The task
Give again, exactly as written, each line of the material below starting at the line that contains "of -1.24 D." and ending at the line that contains "Within rev-vdW-DF2, gaseous Al2(C4H7O3)2(Me)4". Both ends count, and no other line does.

═══ Records shown ═══

Within scalar-relativistic r2SCAN, a two-atom system of uncharged Si and Co in free space (lowest state found, positive when the dipole vector (− to +) points toward Co) is found to have a dipole moment at R = 0.5 Å of 1.01 D, a dipole moment at R = 0.6 Å of 1.34 D, a dipole moment at R = 0.7 Å of 3.10 D, a dipole moment at R = 0.8 Å of 3.41 D, a dipole moment at R = 0.9 Å of 4.06 D and a dipole moment at R = 1 Å of 2.85 D.
Within scalar-relativistic r2SCAN, a two-atom system of uncharged Be and Zr in free space (lowest state found, positive when the dipole vector (− to +) points toward Zr) is found to have a dipole moment at R = 0.35 Å of 0.21 D, a dipole moment at R = 0.4 Å of 0.22 D, a dipole moment at R = 0.45 Å of 1.13 D, a dipole moment at R = 0.5 Å of 1.47 D, a dipole moment at R = 0.6 Å of 2.24 D and a dipole moment at R = 0.7 Å of 2.99 D.
gaseous Mg(NH2)(OtBu) (name: amido(tert-butoxo)magnesium) was studied in ωB97M-V without VV10//ωB97X-D3(BJ), where its molecular dipole moment equals 0.47 D.
Within scalar-relativistic r2SCAN, an isolated pair of neutral I and Cs atoms (lowest electronic state found, positive if the Cs end is positive) is found to have a dipole moment at R = 0.8 Å of -0.29 D, a dipole moment at R = 0.9 Å of 0.54 D, a dipole moment at R = 1 Å of 0.82 D, a dipole moment at R = 1.1 Å of 1.36 D, a dipole moment at R = 1.2 Å of 1.60 D and a dipole moment at R = 1.3 Å of 1.55 D.
Within ωB97X-D3(BJ), gaseous Rh(C2H4)(C2H5)CpI is found to have a molecular dipole moment of 5.46 D.
gaseous BMe2(NMe3) (name: dimethyl(trimethylamine)boron) was studied in ωB97M-V without VV10//ωB97X-D3(BJ), where its molecular dipole moment equals 4.81 D.
Within PBE0-D3(BJ), gaseous Sc(NH2)3 is found to have a μ of 0.00 D, a HOMO eigenvalue of -6.69 eV, a calculated E_LUMO − E_HOMO of 5.59 eV, a zero-point energy (ZPE) of 190.9 kJ/mol, a S°(298 K) of 343 J/(mol K) and a harmonic wavenumber of the most intense infrared absorption of 667 cm⁻¹.
gaseous MoCl5 (name: molybdenum pentachloride) was studied in ωB97M-V without VV10//ωB97X-D3(BJ), where its molecular dipole moment equals 1.14 D.
a two-atom system of uncharged H and Na in free space (lowest state found, positive when the dipole vector (− to +) points toward Na) was studied in scalar-relativistic r2SCAN, where its dipole moment at R = 0.25 Å equals 1.54 D, its dipole moment at R = 0.3 Å equals 1.57 D, its dipole moment at R = 0.35 Å equals 1.59 D, its dipole moment at R = 0.4 Å equals 1.62 D, its dipole moment at R = 0.45 Å equals 1.68 D and its dipole moment at R = 0.5 Å equals 1.79 D.
Within PBE0-D3(BJ), gaseous Bi(OH)3 is found to have a μ of 1.00 D, a HOMO eigenvalue of -8.19 eV, a calculated E_LUMO − E_HOMO of 7.24 eV, a zero-point energy (ZPE) of 102.3 kJ/mol, a S°(298 K) of 346 J/(mol K) and a harmonic wavenumber of the most intense infrared absorption of 556 cm⁻¹.
a two-atom system of uncharged S and Y in free space (lowest state found, positive when the dipole vector (− to +) points toward Y) was studied in scalar-relativistic r2SCAN, where its dipole moment at R = 0.2 Å equals 0.20 D, its dipole moment at R = 0.25 Å equals -0.48 D, its dipole moment at R = 0.3 Å equals -1.47 D, its dipole moment at R = 0.35 Å equals -2.41 D, its dipole moment at R = 0.4 Å equals -3.09 D and its dipole moment at R = 0.45 Å equals 1.10 D.
Within ωB97M-V without VV10//ωB97X-D3(BJ), gaseous TaCl3(OMe) (name: trichloro(methoxo)tantalum) is found to have a molecular dipole moment of 3.75 D.
gaseous AsHBr2 (name: dibromoarsine) was studied in ωB97M-V without VV10//ωB97X-D3(BJ), where its molecular dipole moment equals 1.75 D.
Within scalar-relativistic r2SCAN, a two-atom system of uncharged Os and Pt in free space (lowest state found, positive when the dipole vector (− to +) points toward Pt) is found to have a dipole moment at R = 0.45 Å of -0.72 D, a dipole moment at R = 0.5 Å of -0.97 D, a dipole moment at R = 0.6 Å of -2.17 D, a dipole moment at R = 0.7 Å of 0.38 D, a dipole moment at R = 0.8 Å of -1.70 D and a dipole moment at R = 0.9 Å of -1.24 D.
gaseous MoH(O)(OH)F2 was studied in ωB97X-D3(BJ), where its molecular dipole moment equals 3.20 D.
Within scalar-relativistic r2SCAN, a two-atom system of uncharged Cs and Bi in free space (lowest state found, positive when the dipole vector (− to +) points toward Bi) is found to have a dipole moment at R = 0.4 Å of -4.65 D, a dipole moment at R = 0.45 Å of -4.77 D, a dipole moment at R = 0.5 Å of -3.34 D, a dipole moment at R = 0.6 Å of -1.03 D, a dipole moment at R = 0.7 Å of 0.14 D and a dipole moment at R = 0.8 Å of 0.63 D.
Within rev-vdW-DF2, gaseous Al2(C4H7O3)2(Me)4 (C4H7O3 has SMILES COC(=O)C(C)[O-]) (from the crystal with space group P21/c, 2 formula units per primitive cell, hypothetical packing copied from the Ga analogue) is found to have a molecular dipole moment of 0.00 D, a minimum harmonic wave number of 27 cm⁻¹, a mean Al–O bond distance of 1.917 Å and a mean Al–C bond distance of 1.979 Å.
a two-atom system of uncharged Zn and Cd in free space (lowest state found, positive when the dipole vector (− to +) points toward Cd) was studied in scalar-relativistic r2SCAN, where its dipole moment at R = 0.35 Å equals 0.04 D, its dipole moment at R = 0.4 Å equals 1.31 D, its dipole moment at R = 0.45 Å equals 3.00 D, its dipole moment at R = 0.5 Å equals -1.50 D, its dipole moment at R = 0.6 Å equals -1.72 D and its dipole moment at R = 0.7 Å equals -1.73 D.
gaseous Ni(O2CH)2 (name: bis(formato)nickel) was studied in ωB97M-V without VV10//ωB97X-D3(BJ) (remark: a ground state's spin is unsure), where its molecular dipole moment equals 0.72 D.
gaseous Co(C5Me5)2 (from the crystal with space group Cmce, 2 formula units per primitive cell) was studied in rev-vdW-DF2, where its molecular dipole moment equals 0.03 D and its mean Co–C bond distance equals 2.097 Å.
Within ωB97M-V without VV10//ωB97X-D3(BJ), gaseous SnH3(SiH3) (name: trihydrido(silyl)tin) is found to have a molecular dipole moment of 0.28 D.
Within scalar-relativistic r2SCAN, a two-atom system of uncharged In and W in free space (lowest state found, positive when the dipole vector (− to +) points toward W) is found to have a dipole moment at R = 0.4 Å of -0.06 D, a dipole moment at R = 0.45 Å of 2.41 D, a dipole moment at R = 0.5 Å of 4.02 D, a dipole moment at R = 0.6 Å of 1.95 D, a dipole moment at R = 0.7 Å of 4.42 D and a dipole moment at R = 0.8 Å of 4.26 D.
Within rev-vdW-DF2, gaseous Mn2(CO)10 (from the crystal with space group C2/c, 2 formula units per primitive cell) is found to have a molecular dipole moment of 0.00 D, a minimum harmonic wave number of 45 cm⁻¹, a mean Mn–C bond distance of 1.831 Å and a mean Mn-Mn bond length of 2.912 Å.
Within PBE0-D3(BJ), gaseous VCl4 is found to have a μ of 0.00 D, a HOMO eigenvalue of -8.09 eV, a calculated E_LUMO − E_HOMO of 3.28 eV, a zero-point energy (ZPE) of 14.8 kJ/mol, a S°(298 K) of 364 J/(mol K) and a harmonic wavenumber of the most intense infrared absorption of 490 cm⁻¹.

Simulation summary

formula & system & functional & remark & net Al GPC at 300 °C [atoms/nm²] & net Ru GPC at 300 °C [atoms/nm²] \\
\hline
thermal ALD of RuAl on Al-terminated RuAl(100) from [RuCl2(CO)3]2, then AlH(CH3)2 & doses: 10 Pa for 2 s then 100 Pa for 10 s, with 5 s purges & a mean-field microkinetic model on optB88-vdW//rev-vdW-DF2 (worse than guessing on published processes) & this model missed its lab check; growth from the precursor alone may be false; the model has no sink for the precursor's carbon, so any that stays limits growth; some by-products' volatility is assumed; no growth of RuAl, with solid Al2O3 favoured; that may be false, as this functional puts deposition too far uphill; the co-reactant alone keeps depositing its own metal; not yet steady & 0.048 & 0.00 \\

| formula | case | theory | remark | result |
|---|---|---|---|---|
| GaP | Vac_Ga-Vac_P associate, charge +1, spin 1/2, about Cs symmetry, nucleus: Ga with 4 P at 2.35 to 2.38 Å, 2.35 Å from the atom with the most spin | DD-PBE0 on HSE06 geometries | the isotropic part lacks core polarization | isotropic hyperfine parameter a(⁶⁹Ga) -43.4 MHz; anisotropic part (A∥ − a_iso)/2 of the ⁶⁹Ga hyperfine interaction -1.56 MHz |
| amorphous Si3N4 with 4.3 NH2 and 4.3 NH per nm² | reaction N-H* + Ru(EtCp)(dmpd) → N-Ru(EtCp)* + Hdmpd (Ru(EtCp)(dmpd) = (2,4-dimethylpentadienyl)(ethylcyclopentadienyl)ruthenium) at a full inhibitor layer of butanal (bound by butanal → C4H8O*; 0.9 per nm²), 1.16 nm² cell | HSE06-D3(BJ)//r²SCAN+rVV10 | not checked against measurements; from a constrained structure, not a true saddle; its edge-sharing tetrahedra may be unusually reactive; one patch of a glass that a learned potential made; the slab has a lower form | transition-state energy referenced to the reactants at infinite separation 0.59 eV; change in transition-state energy due to the inhibitor (inhibited − uninhibited, most favorable site on each) 0.35 eV |
| gas-phase dissociation PhNO2⁺ → Ph⁺ + NO2 | parent molecule: nitrobenzene | ωB97M-V//ωB97X-D3(BJ) | not checked against measurements | E_diss at 0 K 1.47 eV |
| Si | Co_i, charge +1, spin 1, about Td symmetry | DD-PBE0 on HSE06 geometries | - | total spin-up minus spin-down population of the Co atoms 1.59 electrons; total spin-up minus spin-down population of the Si atoms 0.40 electrons |
| OH-terminated m-HfO2(-111) (terminal OH: 2.3 nm⁻², bridging OH: 2.3 nm⁻²) | Cl atom (bonded to Cl, and to Hf of the surface) of intact adsorbed Cl2, coverage 0.76 per nm² | HSE06 ΔSCF on r²SCAN+rVV10 geometries | not checked against measurements; less sure, as electrons probably drifted into a level that the hole pulls down | Cl 2p3/2 XPS chemical shift referenced to the Cl-bonded Cl atom of gas-phase Cl2 -2.07 eV |
| fluorine impurity at the CSL Σ3 (112)[1-10] symmetric tilt boundary in face-centred cubic aluminum | one solute atom per 0.78 nm² | r²SCAN | only its sign was checked against measurements | solute-induced change in the work of separation per solute atom in the Rice-Wang model, solute staying where cleavage leaves it (negative = embrittling) -0.71 eV; change in work of separation per unit area (solute left in its as-cleaved position) -0.15 J/m^2 |
| unsupported (110) nanosheet comprising 2 cationic layers of t-ZrO2 (P42/nmc) | indexed on a 3.6 × 3.6 × 5.2 Å cell, with 2 H2O taken up on each face per 26 Å² cell | one-shot HSE06 on r²SCAN+rVV10 orbitals and geometries | the same calculation in r2SCAN+rVV10 missed its lab check | γ_surf (mean of both faces, relative to the crystal and free H2O at 0 K) -0.10 J/m^2 |
| gas-phase ion-pair formation e⁻ + Rh(Me-amd)2 → Rh(Me-amd)⁺ + Me-amd⁻ + e⁻ | Me-amd: N,N'-dimethylacetamidinato | ωB97M-V//ωB97X-D3(BJ) | not checked against measurements | 0 K thermochemical threshold energy 8.47 eV |
| H interstitial defect in amorphous InGaZnO4, cooling rate = 270 K/ps | mean over sites | DD-PBE0 | a learned potential made the glass; leaves out levels buried in the valence band, so may be too shallow | filled Kohn-Sham level of H relative to the conduction band minimum, charge -1 -2.96 eV |
| Mn_6 cluster on monolayer MoS2 | lowest form found, unreacted with the surface | PBEsol | the same calculation in r2SCAN+rVV10 missed its lab check; rests on an intact structure that is metastable against reacting with the surface | dissociation energy into adsorbed 4-atom and 2-atom clusters 1.88 eV; dissociation energy into adsorbed 3-atom and 3-atom clusters 1.30 eV |
| vacuum-separated Hf0.5Zr0.5O2 (111) slab containing 5 cation planes and constructed from the non-centrosymmetric orthorhombic structure (space group Pca2_1) | polar axis c, Hf and Zr in alternate planes, at -3% biaxial strain, bare, faces named by its polarization as cut | r²SCAN+rVV10 | not checked against measurements; the film left that phase as it relaxed, and what it became depends on the search | mean M–(μ_3-O) bond distance on the face with positive bound charge 2.19 Å; mean Bader charge qB of μ_3-O at the surface on the positive side of the polarization -1.34 e; mean M–(μ_4-O) bond distance on the face with positive bound charge 2.19 Å; mean Bader charge qB of μ_4-O at the surface on the positive side of the polarization -1.34 e |
| gas-phase electron-impact dissociative ionization WSF2 + e⁻ → F⁺ + WSF + 2e⁻ | - | B2GP-PLYP-D3(BJ)//ωB97X-D3(BJ) | not checked against measurements | 0 K thermochemical threshold energy 23.55 eV |
| amorphous In-Ga-Zn oxide (In:Ga:Zn = 5:1:6) | O atom (bonded to 1 In and 3 Zn; 3.04 Å from the defect) at interstitial H (charge -1; as a hydroxyl; nearest metals Zn at 2.4 Å, Zn at 2.5 Å, Zn at 2.5 Å, Ga at 2.7 Å and In at 2.8 Å) | r²SCAN | such values missed their lab check; a learned potential made the glass; it may ionize in a larger cell; metals trap two of the electrons, and in HSE06 such forms are almost never as stable as charge +1; includes a lasting rearrangement of the glass | ¹⁷O NMR quadrupolar coupling parameter C_Q -4.69 MHz; EFG tensor asymmetry 0.30 |
| indium zinc oxide (amorphous, 1 In per 3 Zn) | Zn atom (neighbours O at 1.94, 1.96 and 1.97 Å; nearest metal Zn at 2.69 Å; 2.0 Å from the defect) at an O vacancy (charge +1; the missing O was bonded to 4 Zn; nearest metals Zn at 1.7 Å, Zn at 2.0 Å, Zn at 2.4 Å, Zn at 2.5 Å and Zn at 3.4 Å) | r²SCAN | a learned potential made the glass; this form is never the stable one in HSE06 | Ns↑ − Ns↓ in the atom's PAW sphere 0.036 electrons; spin-up minus spin-down p occupancy of the atom's PAW sphere 0.043 electrons; d-orbital spin population in the atom's PAW sphere 0.010 electrons |
| 4H-SiC | Mo_Si, on the quasi-cubic site of Si, net spin 2 μB at charge 0 and 3 μB at charge -1 | DD-r²SCAN | the spin is unsure; such values missed their lab check | spectral width of the emission at T = 0 K (h⁺ capture, initial q = -1) 0.38 eV |
| α-Al2O3 | Zr_Al, charge 0, spin 1/2, about C1 symmetry, nucleus: O with 3 Al at 1.83 to 1.99 Å and 1 Zr at 2.19 Å, 2.19 Å from the atom with the most spin | HSE06 | - | isotropic part of the ¹⁷O hyperfine tensor -6.37 MHz; anisotropic part b of the ¹⁷O hyperfine interaction (A∥ = a_iso + 2b) -3.29 MHz; CQ(¹⁷O) 2.73 MHz; asymmetry parameter of the electric-field-gradient (EFG) tensor 0.85; Voronoi atomic spin population ρ 0.038 electrons; Ns↑ − Ns↓ in the atom's PAW sphere 0.001 electrons |
| gas-phase dissociative ionization e⁻ + MoO2MeCl → Mo(O)MeCl⁺ + O + 2 e⁻ | - | B2GP-PLYP-D3(BJ)//ωB97X-D3(BJ) | not checked against measurements | 0 K thermochemical threshold energy 14.95 eV |
| rutile-type TiO2(110) slab with 5.2 HBr per nm² adsorbed on its originally bare surface | 1.15 nm² cell | HSE06//r²SCAN+rVV10 | its electronic state is in doubt; sensitive to the slab's thickness | modification-induced vacuum level shift, measured against the potential deep inside the slab -0.11 eV |
| the gas-phase dissociative ionization e⁻ + TeCl(OMe) → Te(OMe) + Cl⁺ + 2 e⁻ | - | ωB97M-V//ωB97X-D3(BJ) | not checked against measurements | 0 K thermochemical threshold energy 15.71 eV |
| the reaction Si2H6* → SiH3SiH2* + H* on Mo(110) precovered with 5.3 Cl per nm² | 1.12 nm² cell | r²SCAN+rVV10//rev-vdW-DF2 | not checked against measurements; an adsorbate has partly split; it may split as it lands; the layer rearranges into a higher form than its reference, and a lower one may exist; an adsorbed state may be short-lived | reaction energy for separately adsorbed reactants and products 0.08 eV |
| surface reaction RuO(ads) → Ru(ads) + O(ads) on Ru(0001) | - | harmonic transition-state theory on r²SCAN+rVV10//rev-vdW-DF2 | the same calculation in rev-vdW-DF2 missed its lab check on barriers | log10(kf/s⁻¹) at 200 °C 9.4; log10(kf/s⁻¹) at 300 °C 9.8; log10(kf/s⁻¹) at 400 °C 10.2; lg(k_rev/s⁻¹) at 300 °C, site-normalised, unit coverages 4.9 |
| (0001)-oriented wurtzite Al0.67Sc0.33N between shorted (111)-oriented platinum electrodes | 8 cation planes thick, ordered alloy with zigzag chains of the rarer cation, fcc Pt strained to fit the film, single domain, with 1 N added for each outermost cation at its top interface, polarized toward the top interface, planes counted from the interface that the polarization points away from | r²SCAN+rVV10 | not checked against measurements | out-of-plane polar cation–anion displacement in cation layer 7 0.50 Å; out-of-plane polar cation–anion displacement in cation layer 8 0.52 Å |
| gas-phase ligand-exchange reaction MoOCl4 + Al(CH3)3 → MoO(CH3)Cl3 + Al(CH3)2Cl | - | ωB97M-V//ωB97X-D3(BJ) | not checked against measurements | H(TS) − ΣH(isolated starting reactants) at 298 K for step 2 of 2 on the singlet path -42.9 kJ mol⁻¹ |
| amorphous form of In2O3 | In atom (bonded to 4 O at 2.04 to 2.12 Å), defect-free, quenched sample 3 | LAK on r²SCAN geometries | such values missed their lab check, which had only other elements; a learned potential made the glass | quadrupole coupling constant C_Q of ¹¹⁵In 184 MHz |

ordered AlAs₀.₅Sb₀.₅(112̄0) [#160], film 10.4 angstroms in thickness | WC (remark: doubtful: it includes the strain energy of another functional's geometry) | surface energy per unit area: 0.6 J m-2
Pd-Ni compound Pd₂Ni₅ [#12], (100) surface, film 8.3 angstroms in thickness | LDA | surface energy per unit area: 2.4 J m-2
vanadium germanide VGe₂ [#180], (0001) surface, film 10.9 angstroms in thickness | LDA (remark: doubtful: it includes the strain energy of another functional's geometry) | surface energy per unit area: 1.9 J m-2
α-Ga₂O₃(0001) [#167], film 4.5 angstroms in thickness | rVV10 (remark: doubtful: it includes the strain energy of another functional's geometry) | surface energy per unit area: 1.4 J m-2
Co-Fe compound CoFe [#166], (112̄0) surface, film 3.8 angstroms in thickness | PET-OMat-S (machine-learned potential) | surface energy per unit area: 2.4 J m-2
Pt [Fm-3m], (001) surface, 21.8 Å film | MEAM (force field) | surface energy per unit area: 2.3 J m-2 [experiment: Pt (Fm-3m): mean surface energy 2.28 J/m² (polycrystal)]
hexagonal close-packed Al(101̄0), film 4.9 angstroms in thickness | PBEsol | surface energy per unit area: 0.9 J m-2 [experiment: Al (phase not stated): mean surface energy 1.08 J/m² (at melting point)]
tantalum vanadium oxide TaVO₅ [#11], (010) surface, film 7.4 angstroms in thickness | PBEsol | surface energy per unit area: 0.6 J m-2
Pb2SSe [C2/m], (010) surface, 6.3 Å film | LDA | surface energy per unit area: 0.7 J m-2
ordered Cd₀.₅Zn₀.₅Se(112̄0) [#160], film 8.4 angstroms in thickness | LDA (remark: doubtful: it includes the strain energy of another functional's geometry) | surface energy per unit area: 0.4 J m-2
potassium nickel selenide KNi₂Se₂ [#139], (100) surface, film 7.8 angstroms in thickness | SevenNet-l3i5 (machine-learned potential) | surface energy per unit area: 0.3 J m-2
iridium telluride IrTe₂ [#12], (100) surface, film 10.0 angstroms in thickness | r2SCAN (remark: doubtful: it includes the strain energy of another functional's geometry) | surface energy per unit area: 0.6 J m-2
Ag2NiSn [Pmn21], (100) surface, 4.6 Å film | PET-OMat-S (machine-learned potential) | surface energy per unit area: 0.7 J m-2
indium gallium aluminum arsenide InGaAlAs₃ [#156], (112̄0) surface, film 8.2 angstroms in thickness | PBEsol+D3 (remark: doubtful: it includes the strain energy of another functional's geometry) | surface energy per unit area: 0.8 J m-2
W-Mo compound W₅Mo [#65], (010) surface, film 6.8 angstroms in thickness | SevenNet-0 (machine-learned potential) | surface energy per unit area: 3.9 J m-2
copper tin phosphide CuSnP₂ [#122], (110) surface, film 7.9 angstroms in thickness | PBE | surface energy per unit area: 0.7 J m-2
AlBN₂(112̄0) [#156], film 5.7 angstroms in thickness | PW91 (remark: doubtful: it includes the strain energy of another functional's geometry) | surface energy per unit area: 0.9 J m-2
ordered Ga₀.₂Al₀.₈As(010) [#8], film 6.0 angstroms in thickness | optB88-vdW (remark: doubtful: it includes the strain energy of another functional's geometry) | surface energy per unit area: 0.9 J m-2
1T-PtTe₂(101̄0), film 3.5 angstroms in thickness | PET-MAD-S 1.6 (machine-learned potential) | surface energy per unit area: 0.3 J m-2
cassiterite (SnO₂), (001) surface, film 8.0 angstroms in thickness | r2SCAN | surface energy per unit area: 2.2 J m-2
titanium tantalum oxide TiTaO₄ [#109], (110) surface, film 9.5 angstroms in thickness | PBEsol | surface energy per unit area: 1.0 J m-2
ordered Hf₀.₅Ti₀.₅Si(100) [#31], film 3.7 angstroms in thickness | PBEsol | surface energy per unit area: 2.2 J m-2
Fe-Co compound Fe₄Co [#139], (001) surface, film 21.4 angstroms in thickness | r²SCAN+rVV10 (remark: doubtful: it includes the strain energy of another functional's geometry) | surface energy per unit area: 3.0 J m-2
LaLuO3 [Pnma], (001) surface, 11.6 Å film | MACE-MPA-0 (machine-learned potential) | surface energy per unit area: 1.2 J m-2
chalcopyrite CuAlSe2 [I-42d], (110) surface, 7.9 Å film | PET-OMat-S (machine-learned potential) | surface energy per unit area: 0.4 J m-2
Ti-Nb-Ru-Al compound TiNbRu₄Al₂ [#166], (112̄0) surface, film 10.7 angstroms in thickness | SevenNet-l3i5 (machine-learned potential) | surface energy per unit area: 2.2 J m-2
GaTa4Se8 [F-43m], (001) surface, 10.3 Å film | PET-OMat-S (machine-learned potential) | surface energy per unit area: 0.3 J m-2
InAlPAs(010) [#6], film 10.2 angstroms in thickness | PET-OMat-S+D3(BJ) (machine-learned potential) | surface energy per unit area: 0.8 J m-2
fcc Sn(110), film 3.4 angstroms in thickness | BLYP (remark: doubtful: it includes the strain energy of another functional's geometry) | surface energy per unit area: 0.1 J m-2 [experiment: Sn (I41/amd): mean surface energy 0.685 J/m² (in Sn vapour, wire stretching)]
hexagonal GeO₂(0001), film 9.5 angstroms in thickness | PBEsol | surface energy per unit area: 0.7 J m-2
Ga2Al3P4As [Cm], (010) surface, 3.9 Å film | revPBE (remark: doubtful: it includes the strain energy of another functional's geometry) | surface energy per unit area: 0.6 J m-2
ordered CdS₀.₅Se₀.₅(112̄0) [#166], film 6.0 angstroms in thickness | LDA (remark: doubtful: it includes the strain energy of another functional's geometry) | surface energy per unit area: 1.0 J m-2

═══

Response box
Within scalar-relativistic r2SCAN, a two-atom system of uncharged Os and Pt in free space (lowest state found, positive when the dipole vector (− to +) points toward Pt) is found to have a dipole moment at R = 0.45 Å of -0.72 D, a dipole moment at R = 0.5 Å of -0.97 D, a dipole moment at R = 0.6 Å of -2.17 D, a dipole moment at R = 0.7 Å of 0.38 D, a dipole moment at R = 0.8 Å of -1.70 D and a dipole moment at R = 0.9 Å of -1.24 D.
gaseous MoH(O)(OH)F2 was studied in ωB97X-D3(BJ), where its molecular dipole moment equals 3.20 D.
Within scalar-relativistic r2SCAN, a two-atom system of uncharged Cs and Bi in free space (lowest state found, positive when the dipole vector (− to +) points toward Bi) is found to have a dipole moment at R = 0.4 Å of -4.65 D, a dipole moment at R = 0.45 Å of -4.77 D, a dipole moment at R = 0.5 Å of -3.34 D, a dipole moment at R = 0.6 Å of -1.03 D, a dipole moment at R = 0.7 Å of 0.14 D and a dipole moment at R = 0.8 Å of 0.63 D.
Within rev-vdW-DF2, gaseous Al2(C4H7O3)2(Me)4 (C4H7O3 has SMILES COC(=O)C(C)[O-]) (from the crystal with space group P21/c, 2 formula units per primitive cell, hypothetical packing copied from the Ga analogue) is found to have a molecular dipole moment of 0.00 D, a minimum harmonic wave number of 27 cm⁻¹, a mean Al–O bond distance of 1.917 Å and a mean Al–C bond distance of 1.979 Å.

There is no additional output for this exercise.